Goal of the exercise ▸ Collect every line in the records below that contains the word "uOhm".

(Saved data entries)
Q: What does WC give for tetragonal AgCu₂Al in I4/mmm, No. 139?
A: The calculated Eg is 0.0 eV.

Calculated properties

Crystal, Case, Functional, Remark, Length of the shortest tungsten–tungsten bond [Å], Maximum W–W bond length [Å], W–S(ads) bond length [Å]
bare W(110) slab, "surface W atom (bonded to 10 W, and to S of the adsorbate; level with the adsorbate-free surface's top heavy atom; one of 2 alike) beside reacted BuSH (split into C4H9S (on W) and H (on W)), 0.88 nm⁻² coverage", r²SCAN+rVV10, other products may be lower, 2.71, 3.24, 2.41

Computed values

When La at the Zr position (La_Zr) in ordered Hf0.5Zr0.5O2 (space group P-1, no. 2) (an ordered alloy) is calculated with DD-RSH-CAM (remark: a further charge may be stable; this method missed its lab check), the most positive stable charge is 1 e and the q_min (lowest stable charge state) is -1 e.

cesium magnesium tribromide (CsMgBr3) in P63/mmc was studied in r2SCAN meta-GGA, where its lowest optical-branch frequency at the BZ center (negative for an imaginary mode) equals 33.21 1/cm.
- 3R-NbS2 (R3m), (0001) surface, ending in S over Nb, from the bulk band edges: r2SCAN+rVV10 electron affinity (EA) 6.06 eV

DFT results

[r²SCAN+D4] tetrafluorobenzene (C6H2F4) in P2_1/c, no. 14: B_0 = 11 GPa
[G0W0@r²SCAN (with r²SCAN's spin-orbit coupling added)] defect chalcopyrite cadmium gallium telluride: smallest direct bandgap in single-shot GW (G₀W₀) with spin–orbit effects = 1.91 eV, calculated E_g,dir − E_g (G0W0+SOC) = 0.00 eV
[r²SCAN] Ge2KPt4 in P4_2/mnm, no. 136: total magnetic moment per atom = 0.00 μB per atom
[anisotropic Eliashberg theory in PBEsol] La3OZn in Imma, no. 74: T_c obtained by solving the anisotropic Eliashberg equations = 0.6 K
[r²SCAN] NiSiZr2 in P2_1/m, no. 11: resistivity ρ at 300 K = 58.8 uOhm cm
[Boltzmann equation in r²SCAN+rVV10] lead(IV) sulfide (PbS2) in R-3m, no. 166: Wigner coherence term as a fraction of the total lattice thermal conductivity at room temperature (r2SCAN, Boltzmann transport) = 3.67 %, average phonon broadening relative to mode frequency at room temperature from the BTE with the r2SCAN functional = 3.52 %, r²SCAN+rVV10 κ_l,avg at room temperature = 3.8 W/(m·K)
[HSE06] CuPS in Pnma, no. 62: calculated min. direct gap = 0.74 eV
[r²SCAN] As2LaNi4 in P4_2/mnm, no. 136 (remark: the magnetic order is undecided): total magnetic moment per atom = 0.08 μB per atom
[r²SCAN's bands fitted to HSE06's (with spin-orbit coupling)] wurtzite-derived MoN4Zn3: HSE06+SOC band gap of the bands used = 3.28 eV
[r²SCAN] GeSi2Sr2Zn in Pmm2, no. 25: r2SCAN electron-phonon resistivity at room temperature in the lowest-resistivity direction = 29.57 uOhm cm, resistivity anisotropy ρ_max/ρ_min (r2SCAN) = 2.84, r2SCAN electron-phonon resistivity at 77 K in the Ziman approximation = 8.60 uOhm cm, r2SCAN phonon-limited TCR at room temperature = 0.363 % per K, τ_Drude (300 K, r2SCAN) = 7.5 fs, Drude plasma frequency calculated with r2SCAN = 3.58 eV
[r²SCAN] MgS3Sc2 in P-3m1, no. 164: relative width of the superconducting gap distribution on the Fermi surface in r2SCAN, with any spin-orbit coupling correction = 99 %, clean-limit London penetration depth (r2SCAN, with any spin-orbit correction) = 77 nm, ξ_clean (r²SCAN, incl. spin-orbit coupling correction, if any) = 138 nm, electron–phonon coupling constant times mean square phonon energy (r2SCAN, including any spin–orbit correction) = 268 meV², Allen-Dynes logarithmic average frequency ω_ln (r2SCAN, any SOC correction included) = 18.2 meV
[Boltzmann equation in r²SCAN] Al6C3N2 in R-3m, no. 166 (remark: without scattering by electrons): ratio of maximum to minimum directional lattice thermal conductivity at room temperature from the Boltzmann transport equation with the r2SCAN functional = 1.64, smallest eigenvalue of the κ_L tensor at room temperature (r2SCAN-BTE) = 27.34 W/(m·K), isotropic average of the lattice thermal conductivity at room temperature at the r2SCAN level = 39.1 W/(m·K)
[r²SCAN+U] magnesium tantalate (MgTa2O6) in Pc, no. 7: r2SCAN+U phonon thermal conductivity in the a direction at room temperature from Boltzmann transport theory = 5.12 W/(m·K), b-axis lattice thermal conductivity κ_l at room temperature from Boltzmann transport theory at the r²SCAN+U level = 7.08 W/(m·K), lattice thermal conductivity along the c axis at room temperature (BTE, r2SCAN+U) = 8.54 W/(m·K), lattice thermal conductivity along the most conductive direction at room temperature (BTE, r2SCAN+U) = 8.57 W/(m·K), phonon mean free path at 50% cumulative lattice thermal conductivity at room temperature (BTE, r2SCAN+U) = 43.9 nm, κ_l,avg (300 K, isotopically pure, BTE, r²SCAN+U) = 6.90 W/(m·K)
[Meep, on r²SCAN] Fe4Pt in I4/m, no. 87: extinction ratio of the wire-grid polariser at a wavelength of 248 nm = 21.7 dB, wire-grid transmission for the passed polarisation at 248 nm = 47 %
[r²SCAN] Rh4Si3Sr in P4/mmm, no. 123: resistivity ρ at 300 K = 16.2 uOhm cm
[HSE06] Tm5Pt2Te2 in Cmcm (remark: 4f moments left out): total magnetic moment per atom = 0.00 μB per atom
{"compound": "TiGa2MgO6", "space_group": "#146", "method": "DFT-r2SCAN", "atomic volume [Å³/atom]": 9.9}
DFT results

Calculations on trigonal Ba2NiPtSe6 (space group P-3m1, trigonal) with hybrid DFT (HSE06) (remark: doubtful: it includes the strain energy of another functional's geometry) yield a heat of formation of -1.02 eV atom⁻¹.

Task result ▸
[r²SCAN] NiSiZr2 in P2_1/m, no. 11: resistivity ρ at 300 K = 58.8 uOhm cm
[r²SCAN] GeSi2Sr2Zn in Pmm2, no. 25: r2SCAN electron-phonon resistivity at room temperature in the lowest-resistivity direction = 29.57 uOhm cm, resistivity anisotropy ρ_max/ρ_min (r2SCAN) = 2.84, r2SCAN electron-phonon resistivity at 77 K in the Ziman approximation = 8.60 uOhm cm, r2SCAN phonon-limited TCR at room temperature = 0.363 % per K, τ_Drude (300 K, r2SCAN) = 7.5 fs, Drude plasma frequency calculated with r2SCAN = 3.58 eV
[r²SCAN] Rh4Si3Sr in P4/mmm, no. 123: resistivity ρ at 300 K = 16.2 uOhm cm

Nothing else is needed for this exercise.